__PROMPT__. Please retype the records below exactly, from the first line down to and including the line with "Pd2CrCo (space group".

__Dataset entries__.
────
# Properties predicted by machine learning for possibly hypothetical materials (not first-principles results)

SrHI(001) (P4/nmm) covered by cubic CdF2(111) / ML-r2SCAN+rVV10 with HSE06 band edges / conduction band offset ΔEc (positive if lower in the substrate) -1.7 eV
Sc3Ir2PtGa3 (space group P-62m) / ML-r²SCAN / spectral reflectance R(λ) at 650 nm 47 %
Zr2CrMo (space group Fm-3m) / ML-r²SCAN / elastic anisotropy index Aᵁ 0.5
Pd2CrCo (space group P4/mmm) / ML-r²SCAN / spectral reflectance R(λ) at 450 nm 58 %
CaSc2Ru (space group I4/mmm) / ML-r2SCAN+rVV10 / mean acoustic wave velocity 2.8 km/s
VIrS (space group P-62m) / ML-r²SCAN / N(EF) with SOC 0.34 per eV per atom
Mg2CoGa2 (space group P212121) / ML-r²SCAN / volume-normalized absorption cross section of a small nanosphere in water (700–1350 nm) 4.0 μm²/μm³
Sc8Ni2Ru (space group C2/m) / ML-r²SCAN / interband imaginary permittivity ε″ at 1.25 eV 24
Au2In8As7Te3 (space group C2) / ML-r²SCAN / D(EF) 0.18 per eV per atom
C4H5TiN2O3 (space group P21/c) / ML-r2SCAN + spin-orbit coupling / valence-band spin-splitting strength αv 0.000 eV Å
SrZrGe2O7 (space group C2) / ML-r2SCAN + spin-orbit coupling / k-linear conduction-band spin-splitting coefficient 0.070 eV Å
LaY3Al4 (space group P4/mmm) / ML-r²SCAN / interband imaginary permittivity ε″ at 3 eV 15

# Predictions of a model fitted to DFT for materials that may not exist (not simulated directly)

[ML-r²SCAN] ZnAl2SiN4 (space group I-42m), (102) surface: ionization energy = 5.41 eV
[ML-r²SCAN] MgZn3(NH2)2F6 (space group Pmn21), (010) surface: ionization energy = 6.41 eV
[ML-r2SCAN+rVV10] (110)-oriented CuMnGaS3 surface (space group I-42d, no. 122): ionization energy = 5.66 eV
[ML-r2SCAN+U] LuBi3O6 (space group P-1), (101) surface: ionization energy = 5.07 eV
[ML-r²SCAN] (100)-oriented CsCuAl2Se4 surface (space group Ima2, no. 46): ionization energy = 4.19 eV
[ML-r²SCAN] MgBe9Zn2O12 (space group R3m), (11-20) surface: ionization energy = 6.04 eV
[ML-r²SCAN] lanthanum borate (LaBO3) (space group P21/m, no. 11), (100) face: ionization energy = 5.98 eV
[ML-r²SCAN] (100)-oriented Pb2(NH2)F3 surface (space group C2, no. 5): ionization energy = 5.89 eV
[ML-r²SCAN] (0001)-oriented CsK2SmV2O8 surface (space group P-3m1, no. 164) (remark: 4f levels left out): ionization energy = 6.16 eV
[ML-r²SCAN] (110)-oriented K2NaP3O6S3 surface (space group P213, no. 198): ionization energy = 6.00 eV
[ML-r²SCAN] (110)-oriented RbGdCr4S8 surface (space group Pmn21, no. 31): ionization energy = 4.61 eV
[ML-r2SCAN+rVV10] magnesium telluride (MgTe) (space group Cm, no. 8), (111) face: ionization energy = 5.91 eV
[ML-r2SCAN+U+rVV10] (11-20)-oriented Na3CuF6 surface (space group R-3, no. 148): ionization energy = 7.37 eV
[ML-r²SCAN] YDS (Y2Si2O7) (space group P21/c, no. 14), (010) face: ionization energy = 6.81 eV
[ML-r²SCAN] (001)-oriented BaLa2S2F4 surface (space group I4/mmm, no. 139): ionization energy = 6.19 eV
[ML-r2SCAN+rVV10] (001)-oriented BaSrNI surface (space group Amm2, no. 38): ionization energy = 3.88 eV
────
__EXERCISE OUTPUT__.
# Properties predicted by machine learning for possibly hypothetical materials (not first-principles results)

SrHI(001) (P4/nmm) covered by cubic CdF2(111) / ML-r2SCAN+rVV10 with HSE06 band edges / conduction band offset ΔEc (positive if lower in the substrate) -1.7 eV
Sc3Ir2PtGa3 (space group P-62m) / ML-r²SCAN / spectral reflectance R(λ) at 650 nm 47 %
Zr2CrMo (space group Fm-3m) / ML-r²SCAN / elastic anisotropy index Aᵁ 0.5
Pd2CrCo (space group P4/mmm) / ML-r²SCAN / spectral reflectance R(λ) at 450 nm 58 %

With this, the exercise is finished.